_The task_
Below is a listing from which only part is wanted; return exactly the lines from the one with "4.00 | 2.33 |" up to and including the one with "5.60 | −4.70 |".

_Entries shown_
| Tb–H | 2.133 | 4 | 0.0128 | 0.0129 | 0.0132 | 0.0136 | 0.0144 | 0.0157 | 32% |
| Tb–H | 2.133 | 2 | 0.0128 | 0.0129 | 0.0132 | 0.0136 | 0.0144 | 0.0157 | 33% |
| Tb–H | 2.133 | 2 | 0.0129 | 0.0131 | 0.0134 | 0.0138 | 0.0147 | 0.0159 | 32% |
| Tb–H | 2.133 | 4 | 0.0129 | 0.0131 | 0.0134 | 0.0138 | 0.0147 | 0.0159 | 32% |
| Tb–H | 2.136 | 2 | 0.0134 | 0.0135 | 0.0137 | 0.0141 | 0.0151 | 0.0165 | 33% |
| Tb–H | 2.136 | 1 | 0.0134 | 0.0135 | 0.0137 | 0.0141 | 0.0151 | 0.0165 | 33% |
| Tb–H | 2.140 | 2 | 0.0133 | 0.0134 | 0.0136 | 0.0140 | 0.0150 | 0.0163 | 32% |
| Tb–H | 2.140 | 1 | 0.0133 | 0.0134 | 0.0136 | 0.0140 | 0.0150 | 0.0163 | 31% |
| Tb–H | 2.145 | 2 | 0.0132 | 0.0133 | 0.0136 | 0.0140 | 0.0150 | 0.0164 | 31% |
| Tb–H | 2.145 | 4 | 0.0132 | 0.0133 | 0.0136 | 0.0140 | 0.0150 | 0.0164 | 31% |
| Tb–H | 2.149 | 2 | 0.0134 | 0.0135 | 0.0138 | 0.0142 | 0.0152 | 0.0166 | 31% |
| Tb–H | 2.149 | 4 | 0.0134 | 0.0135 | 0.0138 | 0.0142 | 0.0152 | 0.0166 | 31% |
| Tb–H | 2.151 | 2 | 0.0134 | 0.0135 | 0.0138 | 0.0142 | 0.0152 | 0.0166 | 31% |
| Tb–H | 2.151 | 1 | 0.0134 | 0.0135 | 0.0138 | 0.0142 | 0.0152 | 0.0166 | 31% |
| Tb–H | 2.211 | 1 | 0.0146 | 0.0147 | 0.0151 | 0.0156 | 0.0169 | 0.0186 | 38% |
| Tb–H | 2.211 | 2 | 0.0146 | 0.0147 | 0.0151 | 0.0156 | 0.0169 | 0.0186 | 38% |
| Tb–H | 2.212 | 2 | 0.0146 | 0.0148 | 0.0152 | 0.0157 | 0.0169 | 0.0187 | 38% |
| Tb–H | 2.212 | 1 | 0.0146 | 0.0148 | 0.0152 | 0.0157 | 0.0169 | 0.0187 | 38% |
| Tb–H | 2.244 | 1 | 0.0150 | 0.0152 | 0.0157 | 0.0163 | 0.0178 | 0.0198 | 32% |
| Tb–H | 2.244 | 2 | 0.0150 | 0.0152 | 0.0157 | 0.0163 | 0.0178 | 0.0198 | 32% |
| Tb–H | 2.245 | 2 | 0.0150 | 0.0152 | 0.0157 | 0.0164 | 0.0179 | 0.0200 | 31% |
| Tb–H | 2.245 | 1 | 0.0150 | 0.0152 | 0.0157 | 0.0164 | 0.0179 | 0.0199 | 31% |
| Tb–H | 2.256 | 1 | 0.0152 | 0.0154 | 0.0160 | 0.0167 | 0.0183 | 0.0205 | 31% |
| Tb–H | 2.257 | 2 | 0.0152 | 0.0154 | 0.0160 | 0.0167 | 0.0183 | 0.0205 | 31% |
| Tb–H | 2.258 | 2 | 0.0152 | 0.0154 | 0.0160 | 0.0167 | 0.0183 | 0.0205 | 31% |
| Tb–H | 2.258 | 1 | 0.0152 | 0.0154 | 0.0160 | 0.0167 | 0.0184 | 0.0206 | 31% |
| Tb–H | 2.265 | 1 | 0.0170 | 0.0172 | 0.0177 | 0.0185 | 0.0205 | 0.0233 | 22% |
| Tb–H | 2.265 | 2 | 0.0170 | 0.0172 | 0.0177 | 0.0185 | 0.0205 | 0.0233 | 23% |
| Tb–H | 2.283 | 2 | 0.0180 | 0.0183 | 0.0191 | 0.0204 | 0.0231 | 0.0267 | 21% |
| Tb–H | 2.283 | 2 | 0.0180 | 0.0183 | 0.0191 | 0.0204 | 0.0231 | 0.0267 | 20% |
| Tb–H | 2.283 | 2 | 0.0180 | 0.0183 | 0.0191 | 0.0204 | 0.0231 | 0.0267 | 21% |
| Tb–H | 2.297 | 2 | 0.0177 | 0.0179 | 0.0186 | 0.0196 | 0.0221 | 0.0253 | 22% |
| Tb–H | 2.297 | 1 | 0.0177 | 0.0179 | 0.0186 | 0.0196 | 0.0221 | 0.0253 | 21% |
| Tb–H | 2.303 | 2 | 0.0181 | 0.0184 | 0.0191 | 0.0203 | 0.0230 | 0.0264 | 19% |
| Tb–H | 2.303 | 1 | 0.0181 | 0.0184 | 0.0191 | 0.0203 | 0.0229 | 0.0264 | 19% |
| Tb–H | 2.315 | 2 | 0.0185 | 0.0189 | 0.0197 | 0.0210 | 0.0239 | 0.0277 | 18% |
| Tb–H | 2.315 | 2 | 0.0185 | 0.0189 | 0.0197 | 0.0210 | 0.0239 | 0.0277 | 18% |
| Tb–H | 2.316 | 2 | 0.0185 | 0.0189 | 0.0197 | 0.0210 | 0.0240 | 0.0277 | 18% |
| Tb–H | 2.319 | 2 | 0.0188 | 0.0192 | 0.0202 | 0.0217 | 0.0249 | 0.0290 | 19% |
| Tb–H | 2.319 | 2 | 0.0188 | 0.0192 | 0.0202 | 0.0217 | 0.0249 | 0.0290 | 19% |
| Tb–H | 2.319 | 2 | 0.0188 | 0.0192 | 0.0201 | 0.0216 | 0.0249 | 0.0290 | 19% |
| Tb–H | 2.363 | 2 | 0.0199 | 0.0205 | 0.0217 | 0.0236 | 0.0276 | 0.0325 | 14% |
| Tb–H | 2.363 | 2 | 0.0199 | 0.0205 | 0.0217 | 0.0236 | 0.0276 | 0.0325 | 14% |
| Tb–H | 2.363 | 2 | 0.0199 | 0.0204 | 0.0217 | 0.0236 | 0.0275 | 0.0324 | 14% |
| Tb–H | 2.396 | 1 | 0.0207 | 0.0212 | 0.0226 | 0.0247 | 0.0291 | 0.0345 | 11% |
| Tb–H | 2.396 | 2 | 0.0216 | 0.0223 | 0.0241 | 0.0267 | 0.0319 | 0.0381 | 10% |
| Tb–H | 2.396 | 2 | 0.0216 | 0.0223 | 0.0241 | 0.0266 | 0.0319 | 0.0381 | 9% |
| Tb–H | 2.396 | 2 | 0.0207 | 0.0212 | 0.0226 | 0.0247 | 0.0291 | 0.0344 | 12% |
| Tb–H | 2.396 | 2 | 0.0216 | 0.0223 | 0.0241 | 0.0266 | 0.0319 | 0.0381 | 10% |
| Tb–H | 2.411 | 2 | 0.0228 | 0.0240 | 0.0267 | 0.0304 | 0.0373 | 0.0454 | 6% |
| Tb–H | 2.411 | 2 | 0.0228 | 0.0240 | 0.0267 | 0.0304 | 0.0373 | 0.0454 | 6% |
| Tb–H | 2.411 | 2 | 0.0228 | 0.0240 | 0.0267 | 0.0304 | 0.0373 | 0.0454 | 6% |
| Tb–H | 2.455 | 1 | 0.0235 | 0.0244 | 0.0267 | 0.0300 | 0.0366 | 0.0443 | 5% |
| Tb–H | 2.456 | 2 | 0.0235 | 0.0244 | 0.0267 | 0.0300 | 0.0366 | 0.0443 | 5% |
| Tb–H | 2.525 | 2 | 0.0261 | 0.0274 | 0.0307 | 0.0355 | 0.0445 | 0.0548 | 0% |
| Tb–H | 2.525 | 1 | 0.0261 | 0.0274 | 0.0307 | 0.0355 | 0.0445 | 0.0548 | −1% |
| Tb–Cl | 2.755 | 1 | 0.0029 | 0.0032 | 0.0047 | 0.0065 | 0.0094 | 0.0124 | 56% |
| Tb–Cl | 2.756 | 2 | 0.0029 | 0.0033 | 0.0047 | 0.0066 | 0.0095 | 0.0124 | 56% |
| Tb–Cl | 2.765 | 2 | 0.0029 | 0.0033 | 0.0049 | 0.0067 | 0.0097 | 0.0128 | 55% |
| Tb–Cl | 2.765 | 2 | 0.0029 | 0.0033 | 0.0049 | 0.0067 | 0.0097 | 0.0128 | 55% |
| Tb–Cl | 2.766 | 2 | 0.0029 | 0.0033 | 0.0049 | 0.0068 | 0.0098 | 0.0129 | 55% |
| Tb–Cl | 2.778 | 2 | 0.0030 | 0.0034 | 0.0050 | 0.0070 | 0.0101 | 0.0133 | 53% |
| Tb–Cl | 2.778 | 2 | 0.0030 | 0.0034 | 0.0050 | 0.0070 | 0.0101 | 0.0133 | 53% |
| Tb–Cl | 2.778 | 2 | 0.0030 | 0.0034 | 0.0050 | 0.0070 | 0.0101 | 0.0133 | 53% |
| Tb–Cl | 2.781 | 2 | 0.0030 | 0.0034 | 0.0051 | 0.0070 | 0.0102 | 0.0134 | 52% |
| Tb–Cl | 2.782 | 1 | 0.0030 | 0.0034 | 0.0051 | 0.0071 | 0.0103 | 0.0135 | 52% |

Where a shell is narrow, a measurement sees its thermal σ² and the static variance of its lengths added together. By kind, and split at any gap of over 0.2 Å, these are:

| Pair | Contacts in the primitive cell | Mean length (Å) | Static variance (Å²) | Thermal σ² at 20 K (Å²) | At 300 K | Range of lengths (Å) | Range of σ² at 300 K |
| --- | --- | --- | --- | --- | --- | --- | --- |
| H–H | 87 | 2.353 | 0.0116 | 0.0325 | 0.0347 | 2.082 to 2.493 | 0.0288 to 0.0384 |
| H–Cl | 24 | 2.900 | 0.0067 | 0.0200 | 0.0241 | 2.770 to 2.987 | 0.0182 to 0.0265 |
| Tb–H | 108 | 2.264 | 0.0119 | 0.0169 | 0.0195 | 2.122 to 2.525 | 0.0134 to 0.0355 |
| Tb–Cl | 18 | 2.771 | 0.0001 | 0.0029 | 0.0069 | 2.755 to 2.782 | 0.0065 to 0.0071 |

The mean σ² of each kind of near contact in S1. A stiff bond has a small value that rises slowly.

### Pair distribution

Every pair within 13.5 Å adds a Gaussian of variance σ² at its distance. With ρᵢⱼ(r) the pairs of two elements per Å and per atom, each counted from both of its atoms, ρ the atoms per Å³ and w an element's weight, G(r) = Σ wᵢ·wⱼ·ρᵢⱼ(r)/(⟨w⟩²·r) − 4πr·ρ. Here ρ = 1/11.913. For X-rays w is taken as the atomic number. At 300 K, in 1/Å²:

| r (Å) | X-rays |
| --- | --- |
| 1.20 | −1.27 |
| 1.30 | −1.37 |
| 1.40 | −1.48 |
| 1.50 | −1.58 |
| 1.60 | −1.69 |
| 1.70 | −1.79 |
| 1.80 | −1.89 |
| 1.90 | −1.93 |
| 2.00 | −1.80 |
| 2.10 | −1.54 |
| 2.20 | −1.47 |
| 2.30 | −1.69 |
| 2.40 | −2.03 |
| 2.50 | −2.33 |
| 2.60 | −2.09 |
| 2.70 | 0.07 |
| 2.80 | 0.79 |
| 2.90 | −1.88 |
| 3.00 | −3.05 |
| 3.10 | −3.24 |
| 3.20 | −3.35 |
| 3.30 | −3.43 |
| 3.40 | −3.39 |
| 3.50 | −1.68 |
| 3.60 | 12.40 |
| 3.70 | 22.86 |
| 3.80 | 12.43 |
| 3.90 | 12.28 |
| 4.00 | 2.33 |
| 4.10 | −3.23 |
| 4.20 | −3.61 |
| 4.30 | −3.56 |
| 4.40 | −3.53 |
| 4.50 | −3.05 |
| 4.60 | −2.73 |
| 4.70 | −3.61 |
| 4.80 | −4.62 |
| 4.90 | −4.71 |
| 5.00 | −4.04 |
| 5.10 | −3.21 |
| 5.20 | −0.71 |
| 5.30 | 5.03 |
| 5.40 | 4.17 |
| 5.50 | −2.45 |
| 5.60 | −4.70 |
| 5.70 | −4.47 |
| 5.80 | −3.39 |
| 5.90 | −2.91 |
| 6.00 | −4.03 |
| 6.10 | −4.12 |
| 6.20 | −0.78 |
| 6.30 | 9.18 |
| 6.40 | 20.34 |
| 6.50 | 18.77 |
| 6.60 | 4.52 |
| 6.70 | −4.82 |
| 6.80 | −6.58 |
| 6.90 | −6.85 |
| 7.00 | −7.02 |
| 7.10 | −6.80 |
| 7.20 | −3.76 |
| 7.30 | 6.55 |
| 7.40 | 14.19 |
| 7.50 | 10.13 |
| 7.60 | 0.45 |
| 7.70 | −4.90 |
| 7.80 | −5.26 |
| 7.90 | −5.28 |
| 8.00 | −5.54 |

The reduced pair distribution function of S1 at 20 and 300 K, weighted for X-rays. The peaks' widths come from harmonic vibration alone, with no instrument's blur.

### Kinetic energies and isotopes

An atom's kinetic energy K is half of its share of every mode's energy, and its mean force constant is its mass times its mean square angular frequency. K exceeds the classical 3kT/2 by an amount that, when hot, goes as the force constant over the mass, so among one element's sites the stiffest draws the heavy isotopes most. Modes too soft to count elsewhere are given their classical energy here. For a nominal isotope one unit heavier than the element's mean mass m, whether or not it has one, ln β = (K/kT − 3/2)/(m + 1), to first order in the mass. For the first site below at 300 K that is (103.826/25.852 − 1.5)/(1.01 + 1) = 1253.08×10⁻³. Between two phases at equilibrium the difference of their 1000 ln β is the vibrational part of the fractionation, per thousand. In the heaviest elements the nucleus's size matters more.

_Task response_
| 4.00 | 2.33 |
| 4.10 | −3.23 |
| 4.20 | −3.61 |
| 4.30 | −3.56 |
| 4.40 | −3.53 |
| 4.50 | −3.05 |
| 4.60 | −2.73 |
| 4.70 | −3.61 |
| 4.80 | −4.62 |
| 4.90 | −4.71 |
| 5.00 | −4.04 |
| 5.10 | −3.21 |
| 5.20 | −0.71 |
| 5.30 | 5.03 |
| 5.40 | 4.17 |
| 5.50 | −2.45 |
| 5.60 | −4.70 |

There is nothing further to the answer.